▸ **DIRECTIONS FOR THIS TASK**: The entries below contain a stretch that opens with the line containing "SCF converged after 30 iterations" and closes with the line containing "μB ∫|m|=4.115 μB"; set down that stretch exactly, both ends included, and nothing else.

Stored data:
================================

# Tests for magnetic moments: Yb4Pb3Se3N12

The nominal charges in Yb4Pb3Se3N12 are Yb +3, Pb +4, Se +4 and N -3.

Our DFT code, spin-polarised r²SCAN+U with U in eV of Yb 4.36 (matched to HSE06), polymorph F1 (state F1-1), seeded moments: nominal charges (some lines and columns)
Crystal: 44 atoms, lattice volume = 942.911 Å³
Starting moments: Σ|m| = 8.12 μB on 12 of 44 sites
SCF iter   1: dr2=1.88e2  M=8.000 μB ∫|m|=8.611 μB
SCF iter   2: dr2=9.27e1  M=8.000 μB ∫|m|=8.313 μB
SCF iter  33: F=-224098.385344 eV  dr2=7.78e-3  M=7.505 μB ∫|m|=7.864 μB
SCF iter  65: F=-224098.386319 eV  dr2=4.08e-6  M=7.504 μB ∫|m|=7.862 μB
SCF converged after 65 iterations
Magnetization: 7.5039 μB (249.7519 up, 242.2481 down)
Absolute magnetization: 7.8637 μB (∫|ρ↑−ρ↓|, with the PAW one-centre terms)
E sigma→0 (E₀):  -224098.378936 eV

Our DFT code, spin-polarised r²SCAN+U with U in eV of Yb 4.36 (matched to HSE06), polymorph F1 (state F1-1), seeded moments: last state (some lines and columns)
Crystal: 44 atoms, lattice volume = 942.911 Å³
Starting moments: Σ|m| = 6.93 μB on 8 of 44 sites
SCF iter   1: dr2=1.86e2  M=8.000 μB ∫|m|=8.577 μB
SCF iter   2: dr2=3.48e1  M=7.956 μB ∫|m|=8.285 μB
SCF iter  15: F=-224098.822403 eV  dr2=5.06e-1  M=7.503 μB ∫|m|=7.998 μB
SCF iter  29: F=-224099.258860 eV  dr2=5.50e-6  M=7.500 μB ∫|m|=8.201 μB
SCF converged after 29 iterations
Magnetization: 7.5004 μB (249.7502 up, 242.2498 down)
Absolute magnetization: 8.2040 μB (∫|ρ↑−ρ↓|, with the PAW one-centre terms)
E sigma→0 (E₀):  -224099.257072 eV

Our DFT code, spin-polarised r²SCAN+U with U in eV of Yb 4.36 (matched to HSE06), polymorph S26, seeded moments: nominal charges (some lines and columns)
Crystal: 22 atoms, lattice volume = 476.143 Å³
Starting moments: Σ|m| = 4.03 μB on 5 of 22 sites
SCF iter   1: dr2=9.28e1  M=4.000 μB ∫|m|=4.222 μB
SCF iter   2: dr2=1.79e1  M=4.000 μB ∫|m|=4.116 μB
SCF iter  20: F=-112050.285757 eV  dr2=7.76e-4  M=3.862 μB ∫|m|=3.979 μB
SCF iter  38: F=-112050.289332 eV  dr2=3.13e-6  M=3.878 μB ∫|m|=3.979 μB
SCF converged after 38 iterations
Magnetization: 3.8776 μB (124.9388 up, 121.0612 down)
Absolute magnetization: 3.9784 μB (∫|ρ↑−ρ↓|, with the PAW one-centre terms)
E sigma→0 (E₀):  -112050.286594 eV

Our DFT code, spin-polarised r²SCAN+U with U in eV of Yb 4.36 (matched to HSE06), polymorph S26, seeded moments: last state (some lines and columns)
Crystal: 22 atoms, lattice volume = 476.143 Å³
Starting moments: Σ|m| = 3.66 μB on 4 of 22 sites
SCF iter   1: dr2=9.24e1  M=4.000 μB ∫|m|=4.196 μB
SCF iter   2: dr2=1.80e1  M=4.000 μB ∫|m|=4.129 μB
SCF iter  13: F=-112050.219178 eV  dr2=8.42e-2  M=3.947 μB ∫|m|=4.015 μB
SCF iter  25: F=-112050.289480 eV  dr2=2.71e-6  M=3.878 μB ∫|m|=3.979 μB
SCF converged after 25 iterations
Magnetization: 3.8776 μB (124.9388 up, 121.0612 down)
Absolute magnetization: 3.9785 μB (∫|ρ↑−ρ↓|, with the PAW one-centre terms)
E sigma→0 (E₀):  -112050.286743 eV

Our DFT code, spin-polarised r²SCAN+U with U in eV of Yb 4.24 (matched to HSE06), polymorph S34, seeded moments: free atoms (some lines and columns)
Crystal: 22 atoms, lattice volume = 487.698 Å³
Starting moments: Σ|m| = 4.2 μB on 5 of 22 sites
SCF iter   1: F=-111948.864325 eV  dr2=1.19e2  M=4.000 μB ∫|m|=4.338 μB
SCF iter   2: F=-111765.506415 eV  dr2=2.50e2  M=4.000 μB ∫|m|=4.160 μB
SCF iter  19: F=-111972.526723 eV  dr2=7.63e1  M=1.646 μB ∫|m|=1.984 μB
SCF iter  36: F=-112050.714185 eV  dr2=3.78e-6  M=3.922 μB ∫|m|=4.037 μB
SCF converged after 36 iterations
Magnetization: 3.9220 μB (124.9610 up, 121.0390 down)
Absolute magnetization: 4.0378 μB (∫|ρ↑−ρ↓|, with the PAW one-centre terms)
E sigma→0 (E₀):  -112050.712071 eV

Our DFT code, spin-polarised r²SCAN+U with U in eV of Yb 4.24 (matched to HSE06), polymorph S34, seeded moments: nominal charges (some lines and columns)
Crystal: 22 atoms, lattice volume = 487.698 Å³
Starting moments: Σ|m| = 4 μB on 5 of 22 sites
SCF iter   1: dr2=9.31e1  M=4.000 μB ∫|m|=4.220 μB
SCF iter   2: dr2=1.76e1  M=4.000 μB ∫|m|=4.106 μB
SCF iter  19: F=-112050.259854 eV  dr2=1.03e-1  M=3.989 μB ∫|m|=4.047 μB
SCF iter  36: F=-112050.362517 eV  dr2=1.04e-6  M=3.896 μB ∫|m|=3.970 μB
SCF converged after 36 iterations
Magnetization: 3.8958 μB (124.9479 up, 121.0521 down)
Absolute magnetization: 3.9693 μB (∫|ρ↑−ρ↓|, with the PAW one-centre terms)
E sigma→0 (E₀):  -112050.360012 eV

Our DFT code, spin-polarised r²SCAN+U with U in eV of Yb 4.24 (matched to HSE06), polymorph S34, seeded moments: last state (some lines and columns)
Crystal: 22 atoms, lattice volume = 487.698 Å³
Starting moments: Σ|m| = 3.72 μB on 4 of 22 sites
SCF iter   1: dr2=9.28e1  M=4.000 μB ∫|m|=4.233 μB
SCF iter   2: dr2=1.77e1  M=4.000 μB ∫|m|=4.175 μB
SCF iter  11: F=-112050.618728 eV  dr2=1.05e-1  M=3.826 μB ∫|m|=3.997 μB
SCF iter  20: F=-112050.704520 eV  dr2=2.50e-6  M=3.921 μB ∫|m|=4.030 μB
SCF converged after 20 iterations
Magnetization: 3.9214 μB (124.9607 up, 121.0393 down)
Absolute magnetization: 4.0308 μB (∫|ρ↑−ρ↓|, with the PAW one-centre terms)
E sigma→0 (E₀):  -112050.702453 eV

Our DFT code, spin-polarised r²SCAN+U with U in eV of Yb 5.48, polymorph S40, seeded moments: free atoms (some lines and columns)
Crystal: 22 atoms, lattice volume = 499.534 Å³
Starting moments: Σ|m| = 4.23 μB on 5 of 22 sites
SCF iter   1: F=-111823.678920 eV  dr2=2.32e2  M=4.000 μB ∫|m|=4.280 μB
SCF iter   2: F=-111816.703072 eV  dr2=2.00e2  M=4.000 μB ∫|m|=4.181 μB
SCF iter  16: F=-112018.304029 eV  dr2=3.18e1  M=0.121 μB ∫|m|=2.481 μB
SCF iter  31: F=-112050.520350 eV  dr2=3.87e-8  M=-1.999 μB ∫|m|=4.104 μB
SCF converged after 31 iterations
Magnetization: -1.9991 μB (122.0004 up, 123.9996 down)
Absolute magnetization: 4.1048 μB (∫|ρ↑−ρ↓|, with the PAW one-centre terms)
E sigma→0 (E₀):  -112050.520300 eV

Our DFT code, spin-polarised r²SCAN+U with U in eV of Yb 5.48, polymorph S40, seeded moments: nominal charges (some lines and columns)
Crystal: 22 atoms, lattice volume = 499.534 Å³
Starting moments: Σ|m| = 4.03 μB on 5 of 22 sites
SCF iter   1: dr2=9.13e1  M=4.000 μB ∫|m|=4.191 μB
SCF iter   2: dr2=1.78e1  M=4.000 μB ∫|m|=4.137 μB
SCF iter  19: F=-112050.110835 eV  dr2=3.61e-2  M=3.999 μB ∫|m|=4.071 μB
SCF iter  36: F=-112050.135946 eV  dr2=5.08e-6  M=3.983 μB ∫|m|=4.055 μB
SCF converged after 36 iterations
Magnetization: 3.9827 μB (124.9914 up, 121.0086 down)
Absolute magnetization: 4.0546 μB (∫|ρ↑−ρ↓|, with the PAW one-centre terms)
E sigma→0 (E₀):  -112050.135266 eV

Our DFT code, spin-polarised r²SCAN+U with U in eV of Yb 5.48, polymorph S40, seeded moments: last state (some lines and columns)
Crystal: 22 atoms, lattice volume = 499.534 Å³
Starting moments: Σ|m| = 3.72 μB on 4 of 22 sites
SCF iter   1: dr2=9.10e1  M=4.000 μB ∫|m|=4.194 μB
SCF iter   2: dr2=1.80e1  M=4.000 μB ∫|m|=4.208 μB
SCF iter  10: F=-112050.495304 eV  dr2=4.08e-2  M=4.000 μB ∫|m|=4.114 μB
SCF iter  18: F=-112050.518851 eV  dr2=7.02e-6  M=3.999 μB ∫|m|=4.116 μB
SCF converged after 18 iterations
Magnetization: 3.9987 μB (124.9993 up, 121.0007 down)
Absolute magnetization: 4.1165 μB (∫|ρ↑−ρ↓|, with the PAW one-centre terms)
E sigma→0 (E₀):  -112050.518777 eV

Our DFT code, spin-polarised r²SCAN+U with U in eV of Yb 5.63, polymorph S17, seeded moments: nominal charges (some lines and columns)
Crystal: 22 atoms, lattice volume = 476.149 Å³
Starting moments: Σ|m| = 4.04 μB on 5 of 22 sites
SCF iter   1: dr2=9.08e1  M=4.000 μB ∫|m|=4.192 μB
SCF iter   2: dr2=1.82e1  M=4.000 μB ∫|m|=4.144 μB
SCF iter  12: F=-112050.085206 eV  dr2=6.10e-3  M=4.000 μB ∫|m|=4.075 μB
SCF iter  22: F=-112050.092080 eV  dr2=4.79e-6  M=4.000 μB ∫|m|=4.073 μB
SCF converged after 22 iterations
Magnetization: 4.0000 μB (125.0000 up, 121.0000 down)
Absolute magnetization: 4.0732 μB (∫|ρ↑−ρ↓|, with the PAW one-centre terms)
E sigma→0 (E₀):  -112050.092080 eV

Our DFT code, spin-polarised r²SCAN+U with U in eV of Yb 5.63, polymorph S17, seeded moments: last state (some lines and columns)
Crystal: 22 atoms, lattice volume = 476.149 Å³
Starting moments: Σ|m| = 3.74 μB on 4 of 22 sites
SCF iter   1: dr2=9.05e1  M=4.000 μB ∫|m|=4.191 μB
SCF iter   2: dr2=1.84e1  M=4.000 μB ∫|m|=4.214 μB
SCF iter  10: F=-112050.472428 eV  dr2=2.07e-2  M=4.000 μB ∫|m|=4.119 μB
SCF iter  18: F=-112050.488628 eV  dr2=4.68e-6  M=4.000 μB ∫|m|=4.120 μB
SCF converged after 18 iterations
Magnetization: 4.0000 μB (125.0000 up, 121.0000 down)
Absolute magnetization: 4.1212 μB (∫|ρ↑−ρ↓|, with the PAW one-centre terms)
E sigma→0 (E₀):  -112050.488628 eV

Our DFT code, spin-polarised r²SCAN+U with U in eV of Yb 4.08 (matched to HSE06), polymorph S21, seeded moments: free atoms (some lines and columns)
Crystal: 44 atoms, lattice volume = 962.591 Å³
Starting moments: Σ|m| = 8.43 μB on 10 of 44 sites
SCF iter   1: F=-223829.377613 eV  dr2=2.96e2  M=10.410 μB ∫|m|=10.691 μB
SCF iter   2: F=-223515.071697 eV  dr2=5.03e2  M=7.997 μB ∫|m|=8.281 μB
SCF iter  18: F=-224096.195534 eV  dr2=3.19e0  M=6.000 μB ∫|m|=8.279 μB
SCF iter  34: F=-224099.399654 eV  dr2=9.76e-8  M=-5.991 μB ∫|m|=8.145 μB
SCF converged after 34 iterations
Magnetization: -5.9911 μB (243.0045 up, 248.9955 down)
Absolute magnetization: 8.1480 μB (∫|ρ↑−ρ↓|, with the PAW one-centre terms)
E sigma→0 (E₀):  -224099.399229 eV

Our DFT code, spin-polarised r²SCAN+U with U in eV of Yb 4.08 (matched to HSE06), polymorph S21, seeded moments: nominal charges (some lines and columns)
Crystal: 44 atoms, lattice volume = 962.591 Å³
Starting moments: Σ|m| = 8.03 μB on 10 of 44 sites
SCF iter   1: dr2=1.98e2  M=8.536 μB ∫|m|=9.169 μB
SCF iter   2: dr2=1.06e2  M=8.000 μB ∫|m|=8.357 μB
SCF iter  23: F=-224098.592936 eV  dr2=6.60e-3  M=7.986 μB ∫|m|=8.110 μB
SCF iter  44: F=-224098.598893 eV  dr2=5.63e-6  M=7.985 μB ∫|m|=8.111 μB
SCF converged after 44 iterations
Magnetization: 7.9855 μB (249.9927 up, 242.0073 down)
Absolute magnetization: 8.1103 μB (∫|ρ↑−ρ↓|, with the PAW one-centre terms)
E sigma→0 (E₀):  -224098.596505 eV

Our DFT code, spin-polarised r²SCAN+U with U in eV of Yb 4.08 (matched to HSE06), polymorph S21, seeded moments: last state (some lines and columns)
Crystal: 44 atoms, lattice volume = 962.591 Å³
Starting moments: Σ|m| = 7.49 μB on 8 of 44 sites
SCF iter   1: dr2=1.95e2  M=8.467 μB ∫|m|=9.054 μB
SCF iter   2: dr2=1.07e2  M=8.000 μB ∫|m|=8.634 μB
SCF iter  16: F=-224095.878194 eV  dr2=2.79e0  M=8.000 μB ∫|m|=8.188 μB
SCF iter  30: F=-224099.393372 eV  dr2=3.59e-5  M=7.990 μB ∫|m|=8.204 μB
SCF converged after 30 iterations
Magnetization: 7.9895 μB (249.9948 up, 242.0052 down)
Absolute magnetization: 8.2054 μB (∫|ρ↑−ρ↓|, with the PAW one-centre terms)
E sigma→0 (E₀):  -224099.392880 eV

Our DFT code, spin-polarised r²SCAN+U with U in eV of Yb 4.37 (matched to HSE06), polymorph S25, seeded moments: nominal charges (some lines and columns)
Crystal: 22 atoms, lattice volume = 483.970 Å³
Starting moments: Σ|m| = 4.02 μB on 5 of 22 sites
SCF iter   1: dr2=9.30e1  M=4.000 μB ∫|m|=4.217 μB
SCF iter   2: dr2=1.79e1  M=4.000 μB ∫|m|=4.115 μB
SCF iter  17: F=-112050.298802 eV  dr2=2.49e-3  M=3.888 μB ∫|m|=3.978 μB
SCF iter  32: F=-112050.303115 eV  dr2=3.70e-6  M=3.875 μB ∫|m|=3.978 μB
SCF converged after 32 iterations
Magnetization: 3.8749 μB (124.9374 up, 121.0626 down)
Absolute magnetization: 3.9770 μB (∫|ρ↑−ρ↓|, with the PAW one-centre terms)
E sigma→0 (E₀):  -112050.300357 eV

Our DFT code, spin-polarised r²SCAN+U with U in eV of Yb 4.37 (matched to HSE06), polymorph S25, seeded moments: last state (some lines and columns)
Crystal: 22 atoms, lattice volume = 483.970 Å³
Starting moments: Σ|m| = 3.66 μB on 4 of 22 sites
SCF iter   1: dr2=9.26e1  M=4.000 μB ∫|m|=4.193 μB
SCF iter   2: dr2=1.80e1  M=4.000 μB ∫|m|=4.129 μB
SCF iter  13: F=-112050.202588 eV  dr2=1.17e-1  M=3.955 μB ∫|m|=4.022 μB
SCF iter  24: F=-112050.303205 eV  dr2=3.88e-6  M=3.875 μB ∫|m|=3.978 μB
SCF converged after 24 iterations
Magnetization: 3.8749 μB (124.9374 up, 121.0626 down)
Absolute magnetization: 3.9770 μB (∫|ρ↑−ρ↓|, with the PAW one-centre terms)
E sigma→0 (E₀):  -112050.300448 eV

================================

▸ **RESPONSE AREA**:
SCF converged after 30 iterations
Magnetization: 7.9895 μB (249.9948 up, 242.0052 down)
Absolute magnetization: 8.2054 μB (∫|ρ↑−ρ↓|, with the PAW one-centre terms)
E sigma→0 (E₀):  -224099.392880 eV

Our DFT code, spin-polarised r²SCAN+U with U in eV of Yb 4.37 (matched to HSE06), polymorph S25, seeded moments: nominal charges (some lines and columns)
Crystal: 22 atoms, lattice volume = 483.970 Å³
Starting moments: Σ|m| = 4.02 μB on 5 of 22 sites
SCF iter   1: dr2=9.30e1  M=4.000 μB ∫|m|=4.217 μB
SCF iter   2: dr2=1.79e1  M=4.000 μB ∫|m|=4.115 μB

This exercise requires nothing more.